● **REQUIRED ACTION**
Produce a verbatim copy of the lines from the one holding "Calculated properties" through the last line of the listing, and nothing else.

● **STORED DATA**
::::

r2SCAN + SOC predicts that holes in rhombohedral silver bismuth selenide (R-3m) (remark: The undoped crystal's own electrons and holes change the coefficient by 10 μV/K or more up to 10¹⁸ per cm³ at 300 K, up to 10¹⁹ at 600 K and up to 10²⁰ at 900 K, and the second set's often at heavier doping and lower temperature too. Those values hang on the gap, and on giving electrons and holes the same relaxation time. r2SCAN usually makes a gap too narrow. HSE06 gives these bands a gap of 0.38 eV) has a Seebeck coefficient at 600 K (doping 1e+18 per cm³) of 143 μV/K, a Seebeck coefficient at 600 K (doping 1e+19 per cm³) of 302 μV/K, a Seebeck coefficient at 600 K (doping 1e+20 per cm³) of 285 μV/K and a Seebeck coefficient at 600 K (doping 1e+21 per cm³) of 117 μV/K.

Calculated properties

## Ag2CuIn (P3m1)
MACE-MPA-0 (machine-learned potential) results
lowest optical phonon at the zone centre (negative if imaginary): 52.27 cm⁻¹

::::

● **SOLUTION FOR THIS EXERCISE**
Calculated properties

## Ag2CuIn (P3m1)
MACE-MPA-0 (machine-learned potential) results
lowest optical phonon at the zone centre (negative if imaginary): 52.27 cm⁻¹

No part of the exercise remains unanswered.